Task requirements ->
Here are the records. Write out exactly the lines between the one holding "With ML-HSE06, we obtain for the H_i" and the one holding "With ML-HSE06, we obtain for the N_Ge", inclusive.
══════════
# Approximate values from a learned model (not first-principles results)

With ML-HSE06, we obtain for the K_Ba defect in orthorhombic BaGa4O7 (Pmn21, no. 31) (remark: further charges may be stable) a transition level above valence band (0/-1) of 0.8 eV.
With ML-r2SCAN with HSE06 band edges, we obtain for the N_O defect in monoclinic LiGaW2O8 (P2/c, no. 13) (remark: further charges may be stable) a transition level above valence band (0/-1) of 2.0 eV.
With ML-HSE06, we obtain for the V_Pa defect in trigonal BaPa2O6 (P-31m, no. 162) (remark: further charges may be stable) a transition level above valence band (0/-1) of 1.9 eV.
With ML-r2SCAN with HSE06 band edges, we obtain for the V_Zn defect in monoclinic Cu16Hg7ZnGe8S32 (Cm, no. 8) (remark: further charges may be stable) a transition level above valence band (0/-1) of 0.0 eV.
With ML-DD-RSH-CAM, we obtain for the Te_Ho defect in rhombohedral HoBiTe3 (R3m, no. 160) (remark: further charges may be stable; 4f levels left out) a transition level above valence band (0/-1) of 0.6 eV.
Calculations on the V_S defect in tetragonal Cd5SeS4 (I-4m2, no. 119) with ML-DD-RSH-CAM (remark: further charges may be stable) yield a transition level above valence band (0/-1) of 2.7 eV.
Calculations on N on Te's site in BiSiTe3 (P-31m) with ML-r2SCAN+rVV10 with HSE06 band edges (remark: further charges may be stable) yield a transition level above valence band (0/-1) of 0.0 eV.
With ML-HSE06, we obtain for the Cl_O defect in double perovskite Sr2NiUO6 (remark: further charges may be stable) a transition level above valence band (0/-1) of 3.3 eV.
With ML-r2SCAN with HSE06 band edges, we obtain for the V_Sc defect in monoclinic YScTe2Se2 (P21, no. 4) (remark: further charges may be stable) a transition level above valence band (0/-1) of 0.1 eV.
Calculations on the Nb_Mo defect in hexagonal MoSeS (P-6m2, no. 187) with ML-r2SCAN+rVV10 with HSE06 band edges (remark: further charges may be stable) yield a transition level above valence band (0/-1) of 0.1 eV.
With ML-HSE06, we obtain for the Li_Hg defect in orthorhombic HgZnSe2 (Pna21, no. 33) (remark: further charges may be stable) a transition level above valence band (0/-1) of 0.0 eV.
Calculations on F on Se's site in Rb2Se3 (Cmc21) with ML-DD-RSH-CAM (remark: further charges may be stable) yield a transition level above valence band (0/-1) of 1.3 eV.
Calculations on S on N's site in Mg(SCN)2 (C2/c) with ML-r2SCAN with HSE06 band edges (remark: further charges may be stable) yield a transition level above valence band (0/-1) of 2.8 eV.
With ML-r2SCAN with HSE06 band edges, we obtain for As on Zn's site in ZnSiAs2 (I-42d) (remark: further charges may be stable) a transition level above valence band (0/-1) of 1.3 eV.
With ML-r2SCAN with HSE06 band edges, we obtain for N on O's site in AlGeO3 (P-31m) (remark: further charges may be stable) a transition level above valence band (0/-1) of 2.5 eV.
With ML-HSE06, we obtain for the H_i defect in α-ZrW2O8 (remark: further charges may be stable) a transition level above valence band (0/-1) of 4.6 eV.
With ML-r2SCAN with HSE06 band edges, we obtain for Al on Be's site in MgBeSn2P4 (I-4) (remark: further charges may be stable) a transition level above valence band (0/-1) of 2.0 eV.
Calculations on the V_Zn defect in orthorhombic Zn4Si3GeN8 (Pna21, no. 33) with ML-HSE06 (remark: further charges may be stable) yield a transition level above valence band (0/-1) of 1.0 eV.
Calculations on the Al_Sn defect in monoclinic KSnPS4 (P21/c, no. 14) with ML-r2SCAN with HSE06 band edges (remark: further charges may be stable) yield a transition level above valence band (0/-1) of 1.7 eV.
With ML-HSE06, we obtain for the N_Ge defect in rhombohedral MgGeO3 (R-3, no. 148) (remark: further charges may be stable) a transition level above valence band (0/-1) of 3.5 eV.
With ML-HSE06, we obtain for the Mn_W defect in orthorhombic Sr3WN4 (Pmn21, no. 31) (remark: further charges may be stable) a transition level above valence band (0/-1) of 1.5 eV.
Calculations on the Mg_Sc defect in monoclinic Sc2SiO5 (P21/c, no. 14) with ML-HSE06 (remark: further charges may be stable) yield a transition level above valence band (0/-1) of 0.8 eV.
With ML-r2SCAN+rVV10 with HSE06 band edges, we obtain for the Ba_Ga defect in monoclinic Ga2Te3 (Cc, no. 9) (remark: further charges may be stable) a transition level above valence band (0/-1) of 0.2 eV.
Calculations on the Li_Ge defect in orthorhombic Li2GeO3 (Cmc21, no. 36) with ML-HSE06 (remark: further charges may be stable) yield a transition level above valence band (0/-1) of 3.0 eV.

Values estimated by a neural network for real and hypothetical materials (not calculations)

With ML-DFT (r2SCAN), we obtain for Au3Cs3NaO28P8Y in Pm (remark: without LO-TO splitting) a top optical phonon of 1283 cm⁻¹. With ML-DFT (r2SCAN), we obtain for Cu2O4SnSr in I222 (remark: without LO-TO splitting) a top optical phonon of 672 cm⁻¹. Calculations on O4RaTm2 in Cmcm with ML-DFT (r2SCAN) (remark: without LO-TO splitting) yield a top optical phonon of 597 cm⁻¹. Calculations on LaNiO2(O2) in P-1 with ML-r²SCAN+U (remark: without LO-TO splitting) yield a top optical phonon of 881 cm⁻¹. With ML-r²SCAN+rVV10, we obtain for ordered Zn0.5Cd0.5Ag2SnSe4 in P-1 (remark: without LO-TO splitting) a top optical phonon of 238 cm⁻¹. Calculations on Sr2Pd3O3S2 in Pbam with ML-DFT (r2SCAN) (remark: without LO-TO splitting) yield a top optical phonon of 591 cm⁻¹. Calculations on Ni5TiZn2 in I4/mmm with ML-DFT (r2SCAN) (remark: without LO-TO splitting) yield a top optical phonon of 309 cm⁻¹. With ML-r²SCAN+rVV10, we obtain for HfIN in Pmmn (remark: without LO-TO splitting) a top optical phonon of 640 cm⁻¹. With ML-r²SCAN+rVV10, we obtain for Y3HfAl5Se8S3 in C2221 (remark: without LO-TO splitting) a top optical phonon of 469 cm⁻¹. Calculations on BaMn4O24Pu4Ra7 in Fmmm with ML-r²SCAN+U (remark: without LO-TO splitting) yield a top optical phonon of 713 cm⁻¹. With ML-DFT (r2SCAN), we obtain for Hf3N5Ti in P21/m (remark: without LO-TO splitting) a top optical phonon of 728 cm⁻¹. Calculations on Ca3Ga3N5 in P-1 with ML-DFT (r2SCAN) (remark: without LO-TO splitting) yield a top optical phonon of 722 cm⁻¹. Calculations on InO4P in Cmcm with ML-hybrid DFT (HSE06) (remark: without LO-TO splitting) yield a top optical phonon of 1176 cm⁻¹. Calculations on GaGe2NaO6 pyroxene with ML-r²SCANh (remark: without LO-TO splitting) yield a top optical phonon of 924 cm⁻¹. With ML-DFT (r2SCAN), we obtain for Sc2SiO5 in P4322 (remark: without LO-TO splitting) a top optical phonon of 986 cm⁻¹. Calculations on InTh3 in Pm-3m with ML-DFT (r2SCAN) (remark: without LO-TO splitting) yield a top optical phonon of 119 cm⁻¹. With ML-DFT (r2SCAN), we obtain for Ag2N2O4 in P21/c (remark: without LO-TO splitting) a top optical phonon of 1407 cm⁻¹. Calculations on InRh3Se9Tl2 in Immm with ML-r²SCAN+rVV10 (remark: without LO-TO splitting) yield a top optical phonon of 257 cm⁻¹. Calculations on Mg2S7Sb2 in C2/m with ML-r²SCANh (remark: without LO-TO splitting) yield a top optical phonon of 422 cm⁻¹. With ML-r²SCANh, we obtain for CaO5TaY in P21 (remark: without LO-TO splitting) a top optical phonon of 853 cm⁻¹. Calculations on BaCaORa2Sb2 in I-4 with ML-r²SCAN+rVV10 (remark: without LO-TO splitting) yield a top optical phonon of 281 cm⁻¹. Calculations on AlH4K in P4/mmm with ML-DFT (r2SCAN) (remark: without LO-TO splitting) yield a top optical phonon of 1826 cm⁻¹. With ML-DFT (r2SCAN), we obtain for Al3B4LaO12 in R32 (remark: without LO-TO splitting) a top optical phonon of 1353 cm⁻¹. With ML-DFT (r2SCAN), we obtain for NbO4Sc in P2/c (remark: without LO-TO splitting) a top optical phonon of 809 cm⁻¹. Calculations on Rb2Se2 in P-62m with ML-r²SCAN+rVV10 (remark: without LO-TO splitting) yield a top optical phonon of 254 cm⁻¹. With ML-DFT (r2SCAN), we obtain for DyO4Pa in I41/amd (remark: without LO-TO splitting) a top optical phonon of 624 cm⁻¹. With ML-DFT (r2SCAN), we obtain for AlCaIn3N4 in Amm2 (remark: without LO-TO splitting) a top optical phonon of 713 cm⁻¹. Calculations on Sn(SiO3)2 in P21/c with ML-DFT (r2SCAN) (remark: without LO-TO splitting) yield a top optical phonon of 1126 cm⁻¹. Calculations on Hf3Te3W2O16 in P21 with ML-r²SCANh (remark: without LO-TO splitting) yield a top optical phonon of 920 cm⁻¹. With ML-r²SCAN+rVV10, we obtain for Ge2MoS7 in P2 (remark: without LO-TO splitting) a top optical phonon of 494 cm⁻¹. With ML-DFT (r2SCAN), we obtain for InO4Ta in C2/c (remark: without LO-TO splitting) a top optical phonon of 825 cm⁻¹. Calculations on Ag2BaS3SeSn in P1 with ML-r²SCAN+rVV10 (remark: without LO-TO splitting) yield a top optical phonon of 353 cm⁻¹.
══════════
Written response ->
With ML-HSE06, we obtain for the H_i defect in α-ZrW2O8 (remark: further charges may be stable) a transition level above valence band (0/-1) of 4.6 eV.
With ML-r2SCAN with HSE06 band edges, we obtain for Al on Be's site in MgBeSn2P4 (I-4) (remark: further charges may be stable) a transition level above valence band (0/-1) of 2.0 eV.
Calculations on the V_Zn defect in orthorhombic Zn4Si3GeN8 (Pna21, no. 33) with ML-HSE06 (remark: further charges may be stable) yield a transition level above valence band (0/-1) of 1.0 eV.
Calculations on the Al_Sn defect in monoclinic KSnPS4 (P21/c, no. 14) with ML-r2SCAN with HSE06 band edges (remark: further charges may be stable) yield a transition level above valence band (0/-1) of 1.7 eV.
With ML-HSE06, we obtain for the N_Ge defect in rhombohedral MgGeO3 (R-3, no. 148) (remark: further charges may be stable) a transition level above valence band (0/-1) of 3.5 eV.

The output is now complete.